*Assignment:* Only the lines below starting at the one that contains "group Pc, #7)?" and ending at the one that contains "(space group P-3m1)." are to be reproduced, exactly and with both ends kept.

####################

First-principles data

Q: What does the Wannier-Mott model (on r2SCAN's masses and permittivity) give for hexagonal LiSrP (space group P63/mmc, #194)?
A: The computed binding energy of the exciton associated with the optical gap is 0.05 eV.

Q: What does the Wannier-Mott model (on r2SCAN's masses and permittivity) give for orthorhombic Na3AlAs2 (space group Ibam, #72)?
A: The computed binding energy of the exciton associated with the optical gap is 0.04 eV.

Q: What does the Wannier-Mott model (on r2SCAN's masses and permittivity) give for orthorhombic KLi2P (space group Pmmn, #59)?
A: The computed binding energy of the exciton associated with the optical gap is 0.11 eV.

Q: What does the Wannier-Mott model (on r2SCAN's masses and permittivity) give for monoclinic LiZn2InSe4 (space group Pc, #7)?
A: The computed binding energy of the exciton associated with the optical gap is 0.05 eV.

Task: estimate the the Wannier-Mott model (on r2SCAN's masses and permittivity) result for Rb2PtC2 (space group P-3m1).
Answer: computed binding energy of the exciton associated with the optical gap 0.15 eV

Q: What does the Wannier-Mott model (on r2SCAN's masses and permittivity) give for rhombohedral AgVCl6 (space group R-3, #148)?
A: The computed binding energy of the exciton associated with the optical gap is 0.03 eV.

Q: What does the Wannier-Mott model (on r2SCAN's masses and permittivity) give for rhombohedral Al2S3 (space group R-3c, #167)?
A: The computed binding energy of the exciton associated with the optical gap is 0.12 eV.

Task: estimate the the Wannier-Mott model (on r2SCAN's masses and permittivity) result for trigonal Lu2InN3 (space group P-3m1, #164).
Answer: computed binding energy of the exciton associated with the optical gap 0.04 eV

Q: What does the Wannier-Mott model (on r2SCAN's masses and permittivity) give for tetragonal CsNa2Pb2Cl7 (space group P4/mmm, #123) (remark: by the Wannier-Mott model)?
A: The computed binding energy of the exciton associated with the optical gap is 0.14 eV.

Task: estimate the the Wannier-Mott model (on r2SCAN's masses and permittivity) result for olivine-type Mg2SiS4 (remark: by the Wannier-Mott model).
Answer: computed binding energy of the exciton associated with the optical gap 0.20 eV

Q: What does the Wannier-Mott model (on r2SCAN's masses and permittivity) give for BaAlSiH (space group P3m1) (remark: by the Wannier-Mott model)?
A: The computed binding energy of the exciton associated with the optical gap is 0.03 eV.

####################

*Solution to this task:*
Q: What does the Wannier-Mott model (on r2SCAN's masses and permittivity) give for monoclinic LiZn2InSe4 (space group Pc, #7)?
A: The computed binding energy of the exciton associated with the optical gap is 0.05 eV.

Task: estimate the the Wannier-Mott model (on r2SCAN's masses and permittivity) result for Rb2PtC2 (space group P-3m1).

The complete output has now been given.